**AIM OF THE EXERCISE**
Show every line below where "distance" appears.
====== THE DATA ======
Formula; Symmetry; Case; Theory; Remark; Result
bare TiN(100); -; "reaction [C6H4N3]* + MoO2Cl2 → Cl* + [C6H4N3]MoO2Cl* at a full inhibitor layer of benzotriazole (bound by benzotriazole → C6H4N3* + ½ H2; 5.0 per nm²), less one molecule per cell,, 1.78 nm² cell"; rev-vdW-DF2//r2SCAN+rVV10; not checked against measurements; reaction energy (from the separated reactants to the adsorbed products) 0.19 eV
pristine cobalt (0001) substrate; -; "surface Co atom (bonded to 9 Co, and to F of the adsorbate; level with the adsorbate-free surface's top heavy atom; one of 6 alike) beside reacted ClF3 (split into Cl (on Co) and 3 × F (on Co)), adsorbed at a surface density of 1.19 × 10¹⁴ per cm²"; r2SCAN ΔSCF on r2SCAN+rVV10 geometries; "its lab check passed, but had no case like this; other products may be lower; about the mean of a spin-split line"; "core-level Co 2p3/2 binding-energy shift (relative to the substrate's own line) -0.08 eV; initial-state part of the Co 2p3/2 shift (relative to the substrate's own line) -0.12 eV; final-state (screening) part of the Co 2p3/2 shift (relative to the substrate's own line) 0.04 eV"
pseudomorphic titanium on tantalum (110); -; 2 ML coverage; r2SCAN+rVV10; -; "work function 4.12 eV; shortest distance from the first layer to substrate Ta 2.86 Å; magnitude of the top layer's Hirshfeld spin moment per atom 1.31 μB; top layer's d-band centre relative to the Fermi level 1.34 eV"
GaAs; F-43m; Se on As's site at the coherent twin boundary on (111), a rotation twin, charge +1, relative to its site in the bulk on the polar fault's lower-energy side; PBEsol on rescaled r2SCAN geometries (VASP); "not checked against measurements; uncertain by about 0.005 eV from the potential step across the fault"; "site energy (1.2 Å from the fault's middle towards the cation face, in hexagonal stacking) -0.026 eV; site energy (2.1 Å from the fault's middle towards the anion face, in cubic stacking) -0.007 eV"
single gas-phase pair of neutral Zn and Ru atoms; -; lowest electronic state found, head-on collision, vs. center-of-mass energy; scalar-relativistic MP2; not checked against measurements; "distance of closest approach (at 1000 eV) 0.611 Å; distance of closest approach (at 3000 eV) 0.4387 Å"
amorphous InGaZnO4; -; "In atom (bonded to 5 O; 3.18 Å from the defect) at interstitial H (charge +1; as a hydroxyl; nearest metals Ga at 2.5 Å, Zn at 2.6 Å, Zn at 2.7 Å, In at 2.7 Å and Zn at 3.1 Å)"; LAK on r2SCAN geometries; "such values missed their lab check, which had only other elements; a learned potential made the glass; the sign means little, as η is near 1"; quadrupole coupling C_Q of ¹¹⁵In 255 MHz
RuCp2 adsorbed on Ru(0001), with a quarter layer of O in hcp hollows (2×2); -; undissociated, 0.99 molecules/nm²; RPA@PBEsol//r2SCAN+rVV10; not checked against measurements; adsorption energy (negative if bound) -0.76 eV
zinc blende gallium monophosphide; F4̄3m; F dopant on a P site (F_{P}); DD-RSH-CAM; a further charge may be stable; "highest stable charge 2 e; lowest stable charge 0.00 e"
======
**REPLY**
pseudomorphic titanium on tantalum (110); -; 2 ML coverage; r2SCAN+rVV10; -; "work function 4.12 eV; shortest distance from the first layer to substrate Ta 2.86 Å; magnitude of the top layer's Hirshfeld spin moment per atom 1.31 μB; top layer's d-band centre relative to the Fermi level 1.34 eV"
single gas-phase pair of neutral Zn and Ru atoms; -; lowest electronic state found, head-on collision, vs. center-of-mass energy; scalar-relativistic MP2; not checked against measurements; "distance of closest approach (at 1000 eV) 0.611 Å; distance of closest approach (at 3000 eV) 0.4387 Å"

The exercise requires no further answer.